WHAT TO PRODUCE: Report every line in the listing that contains the string "passed".

LISTED RECORDS Start Marker

Surrogate-model predictions

Os (10-10) [P63/mmc] on a BaO (100) [Fm-3m] substrate
functional: surrogate r2SCAN+rVV10
remark: this method failed a lab check: work of separation
separation work: 1.37 J m-2

V (110) [Im-3m] on a PdS (101) [P42/m] substrate
functional: surrogate r2SCAN+rVV10
remark: this method failed a lab check: work of separation
separation work: 3.76 J m-2

RuB2 (110) [Pmmn] on a Ca3BiN (110) [Pm-3m] substrate
functional: surrogate r2SCAN+rVV10
remark: this method failed a lab check: work of separation
separation work: 1.41 J m-2

P21/m Ir4Si5(100) on Pnma SrGd2O4(100)
functional: surrogate r2SCAN+rVV10
remark: this method failed a lab check: work of separation
separation work: 1.52 J m-2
Estimated by a model fitted to DFT

ML-predicted HSE06 predicts that interstitial Ta atoms carrying total charge +1 in SiC [P63mc] (4H) has a diffusion barrier of 2.35 eV.

ML-predicted HSE06 gives K occupying one Hf site and the W_Hf substitutional defect on neighbouring sites in monoclinic HfO2 (remark: shallow levels aren't counted) a thermodynamic -1/-2 level above the valence band of 3.62 eV.

ML-r2SCAN gives O-site S with an adjacent O vacancy, q = 0 in GeO2 [P42/mnm] (rutile) a diffusion barrier of 3.62 eV.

Machine-learning estimates, not calculations

formula & symmetry & case & functional & remark & result \\
\hline
4H-SiC & P6$_3$mc & tin-chromium pair (Sn$_{Si}$–Cr$_{i}$) & ML-predicted HSE06 hybrid DFT & shallow levels aren't counted & charge-state transition level (0/+1) referenced to the VBM 2.4 eV \\
m-ZrO$_2$ & - & chlorine-tungsten pair (Cl$_{O}$–W$_{Zr}$) & surrogate HSE06 hybrid DFT & shallow levels aren't counted & charge-state transition level (+1/+2) referenced to the VBM 3.18 eV \\
wurtzite AlN & P63mc & Se on N's site next to interstitial Al & ML-estimated HSE06 hybrid DFT & shallow levels aren't counted & charge-state transition level (-1/0) referenced to the VBM 5.42 eV \\
wurtzite GaN & P6$_3$mc & vacancy-beryllium pair (V$_{Ga}$–Be$_{i}$) & estimated HSE06 hybrid DFT & shallow levels aren't counted & charge-state transition level (0/+1) referenced to the VBM 0.61 eV \\
HfZrO4 & Pc & Al on Hf's site next to interstitial F, an ordered alloy & ML-predicted HSE06 hybrid DFT & shallow levels aren't counted & charge-state transition level (-2/0) referenced to the VBM 1.77 eV \\
theta-Al$_2$O$_3$ & - & vacancy-chromium pair (V$_{O}$–Cr$_{i}$) & ML-predicted HSE06 hybrid DFT & shallow levels aren't counted & charge-state transition level (-1/0) referenced to the VBM 6.16 eV \\
HfO2 & Pca21 & As on O's site next to Lu on Hf's site & estimated HSE06 hybrid DFT & shallow levels aren't counted & charge-state transition level (0/+2) referenced to the VBM 2.33 eV \\
β-Ga2O3 & C2/m & C on O's site next to Y on Ga's site & ML-predicted HSE06 hybrid DFT & shallow levels aren't counted & charge-state transition level (-2/-1) referenced to the VBM 3.91 eV \\
quartz-type GeO$_2$ & - & carbon-scandium pair (C$_{O}$–Sc$_{Ge}$) & ML-predicted HSE06 hybrid DFT & shallow levels aren't counted & charge-state transition level (-2/-1) referenced to the VBM 4.88 eV \\
diamond cubic Si & Fd$\bar{3}$m & beryllium-potassium pair (Be$_{i}$–K$_{i}$) & ML-predicted HSE06 hybrid DFT & shallow levels aren't counted & charge-state transition level (+1/+3) referenced to the VBM 0.03 eV \\
beta-Si3N4 & P63/m & C on N's site next to Sc on Si's site & ML-HSE06 hybrid DFT & shallow levels aren't counted & charge-state transition level (+2/+3) referenced to the VBM 0.05 eV \\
Machine-learning estimates, not calculations

Task: estimate the ML-estimated r2SCAN+rVV10 result for YNi₂(110) covered by SrPd₅(112̄1).
Answer: work of separation 3.44 J/m²

Q: What does ML-estimated r2SCAN+rVV10 give for perovskite CaSnO₃(010) covered by ZnIn₂Se₄(001)?
A: The work of separation is 1.21 J/m².

Task: estimate the ML-estimated r2SCAN+rVV10 result for YbIn(111) covered by Rh(111).
Answer: work of separation 3.29 J/m²

Q: What does ML-estimated r2SCAN+rVV10 give for ZnIn₂Te₄(001) covered by RuAs₂(101)?
A: The work of separation is 1.28 J/m².

Task: estimate the ML-estimated r2SCAN+rVV10 result for ZrSi₂(021) covered by YSi(010).
Answer: work of separation 2.13 J/m²

Task: estimate the ML-estimated r2SCAN+rVV10 result for Cmcm TlI(001) on Fm-3m YN(100).
Answer: work of separation 0.47 J/m²

Q: What does ML-estimated r2SCAN+rVV10 give for PtCoO₂(0001) covered by Mo₅Si₃(101)?
A: The work of separation is 6.3 J/m².

Task: estimate the ML-estimated r2SCAN+rVV10 result for P2/c ScNbO4(110) on Pnma GdAlO3(001).
Answer: work of separation 2.54 J/m²

Task: estimate the ML-estimated r2SCAN+rVV10 result for MgF₂(101) covered by TaSi₂(0001) (remark: this method failed a lab check: work of separation).
Answer: work of separation 0.75 J/m²

Q: What does ML-estimated r2SCAN+rVV10 give for CuInTe₂(110) covered by In(001) (remark: this method failed a lab check: work of separation)?
A: The work of separation is 0.61 J/m².

Task: estimate the ML-estimated r2SCAN+rVV10 result for Ni₃P(110) covered by NdTe(100).
Answer: work of separation 1.83 J/m²

Q: What does ML-estimated r2SCAN+rVV10 give for InGaAs₂(112) [zincblende (110)] covered by ZnTe(110)?
A: The work of separation is 1.16 J/m².

Q: What does ML-estimated r2SCAN+rVV10 give for cubic CdSe(110) covered by K₂O(110)?
A: The work of separation is 1.12 J/m².

Q: What does ML-estimated r2SCAN+rVV10 give for CaF₂(111) covered by SrGeTeO₆(0001)?
A: The work of separation is 0.32 J/m².

Task: estimate the ML-estimated r2SCAN+rVV10 result for Ta₂N(101̄0) covered by ScRh₃(111).
Answer: work of separation 4.45 J/m²

Task: estimate the ML-estimated r2SCAN+rVV10 result for Be(0001) on a C40-structured TaSi₂(0001) substrate (remark: this method has passed no lab check, and failed one on pairs that react).
Answer: work of separation 3.08 J/m²

Q: What does ML-estimated r2SCAN+rVV10 give for ThNiSn(110) covered by tetragonal MoO₂(100) (remark: this method failed a lab check: work of separation)?
A: The work of separation is 1.8 J/m².

Task: estimate the ML-estimated r2SCAN+rVV10 result for La(001) on a sinoite-structured Si₂N₂O(110) substrate (remark: this method failed its lab check).
Answer: work of separation 2.53 J/m²

Task: estimate the ML-estimated r2SCAN+rVV10 result for KZnF₃(100) covered by NbRh₃(100) (remark: this method failed a lab check: work of separation).
Answer: work of separation 1.75 J/m²

Task: estimate the ML-estimated r2SCAN+rVV10 result for TmMg(100) covered by YGe(001).
Answer: work of separation 2.07 J/m²

Task: estimate the ML-estimated r2SCAN+rVV10 result for Pm-3m YZn(110) on I4/mmm TiAl3(112).
Answer: work of separation 2.64 J/m²

Task: estimate the ML-estimated r2SCAN+rVV10 result for Co₂AlSi₂(112̄0) covered by LaSn₃(110).
Answer: work of separation 1.95 J/m²

Q: What does ML-estimated r2SCAN+rVV10 give for Fe(110) on an ilmenite-structured MgTiO₃(101̄4) substrate (remark: this method failed a lab check: a work of adhesion's change between two substrates)?
A: The work of separation is 1.74 J/m².

Q: What does ML-estimated r2SCAN+rVV10 give for R-3m RbTbSe2(11-20) on Cmc21 Sr2Nb2O7(010)?
A: The work of separation is 0.68 J/m².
These calculated values have been blurred a little, so none is exact

Task: estimate the approximate HSE06 hybrid DFT result for a pair made of a substitutional Si impurity at the Hf site and a substitutional Si impurity at the Hf site (Si_Hf–Si_Hf) in ferroelectric orthorhombic HfO₂.
Answer: complex binding energy for neutral pair from neutral constituents (energy cost of separating the pair) 0.58 eV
Surrogate-model predictions

## Mo (100) (Im3̄m)/ThTe (100) (Pm3̄m)
ML-estimated r2SCAN+rVV10 results
work of separation (WoS): 3.66 J/m2

## Fm-3m NaI(110) on Pnma GdScO3(001)
ML-estimated r2SCAN+rVV10 results
work of separation (WoS): 0.51 J/m2

## TiRu (110) (Pm3̄m)/AcH₂ (110) (Fm3̄m)
ML-estimated r2SCAN+rVV10 results
work of separation (WoS): 2.3 J/m2

## ScB₁₂ (100) (Fm3̄m)/LaRh₂ (100) (Fd3̄m)
ML-estimated r2SCAN+rVV10 results
work of separation (WoS): 3.63 J/m2

## HfTe₃ (001) (P2₁/m)/SrTiO₃ (100) (Pm3̄m)
ML-estimated r2SCAN+rVV10 results
remark: this method failed a lab check: work of separation
work of separation (WoS): 0.54 J/m2

## PtCoO₂ (011̄2) (R3̄m)/RbSmO₂ (0001) (R3̄m)
ML-estimated r2SCAN+rVV10 results
remark: this method failed a lab check: work of separation
work of separation (WoS): 0.58 J/m2

## Th (100) (Fm3̄m)/KLaO₂ (101̄4) (R3̄m)
ML-estimated r2SCAN+rVV10 results
remark: this method failed a lab check: work of separation
work of separation (WoS): 0.76 J/m2

## interface between Ni (001) and MoB (110)
ML-estimated r2SCAN+rVV10 results
remark: this method has passed no lab check, and failed one on pairs that react
interfacial cleavage energy: 4.26 J/m2

## P63/mmc Mg(0001) on Immm Na2PtO2(011)
ML-estimated r2SCAN+rVV10 results
remark: this method failed a lab check: work of separation
work of separation (WoS): 0.85 J/m2

## ZrO₂ (110) (Fm3̄m)/MnS (100) (Fm3̄m)
ML-estimated r2SCAN+rVV10 results
work of separation (WoS): 1.46 J/m2

## Ta (100) (Im3̄m)/Nb₅Ge₃ (110) (I4/mcm)
ML-estimated r2SCAN+rVV10 results
work of separation (WoS): 4.19 J/m2

## Al (100) (Fm3̄m)/YH₂ (111) (Fm3̄m)
ML-estimated r2SCAN+rVV10 results
work of separation (WoS): 1.48 J/m2

## R-3m Sb(0001) on Pm-3n Nb3Te(111)
ML-estimated r2SCAN+rVV10 results
work of separation (WoS): 2.24 J/m2

## NiFe₂O₄ (100) (Imma) [spinel (110)]/NaF (100) (Fm3̄m)
ML-estimated r2SCAN+rVV10 results
work of separation (WoS): 0.61 J/m2

## I4/mmm VNi3(001) on P-3m1 Rb2PtC2(10-10)
ML-estimated r2SCAN+rVV10 results
remark: this method failed a lab check: work of separation
work of separation (WoS): 0.58 J/m2

## BaNb₇O₉ (001) (P4/mmm)/TiO₂ (100) (P4₂/mnm)
ML-estimated r2SCAN+rVV10 results
remark: this method failed a lab check: work of separation
work of separation (WoS): 1.29 J/m2

## R-3c Ba3W2O9(01-12) on Pnma Ca2Si(001)
ML-estimated r2SCAN+rVV10 results
work of separation (WoS): 0.89 J/m2

## Mo₃Ga (110) (Pm3̄n)/ScAlO₃ (100) (Pnma)
ML-estimated r2SCAN+rVV10 results
remark: this method failed a lab check: work of separation
work of separation (WoS): 2.3 J/m2

## Co₃O₄ (110) (Fd3̄m)/KBr (110) (Fm3̄m)
ML-estimated r2SCAN+rVV10 results
work of separation (WoS): 0.75 J/m2

## CrB (111) (Cmcm)/TiAlN₂ (110) (P4/mmm) [rock salt (100)]
ML-estimated r2SCAN+rVV10 results
work of separation (WoS): 2.19 J/m2

## TmMg (100) (Pm3̄m)/SrZnF₄ (001) (I4₁/a)
ML-estimated r2SCAN+rVV10 results
remark: this method failed a lab check: work of separation
work of separation (WoS): 2.53 J/m2

## ScSb (100) (Fm3̄m)/PtGe₂ (110) (Pnnm)
ML-estimated r2SCAN+rVV10 results
work of separation (WoS): 0.99 J/m2

## interface between In (101) and Sn-ended CaSnO₃ (010)
ML-estimated r2SCAN+rVV10 results
remark: this method failed a lab check: a work of adhesion's change between two substrates
interfacial cleavage energy: 1.13 J/m2

## TiW (111) (Fd3̄m) [bcc (111)]/YB₁₂ (111) (Fm3̄m)
ML-estimated r2SCAN+rVV10 results
work of separation (WoS): 5.29 J/m2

LISTED RECORDS End Marker

EXERCISE RESPONSE:
Task: estimate the ML-estimated r2SCAN+rVV10 result for Be(0001) on a C40-structured TaSi₂(0001) substrate (remark: this method has passed no lab check, and failed one on pairs that react).
remark: this method has passed no lab check, and failed one on pairs that react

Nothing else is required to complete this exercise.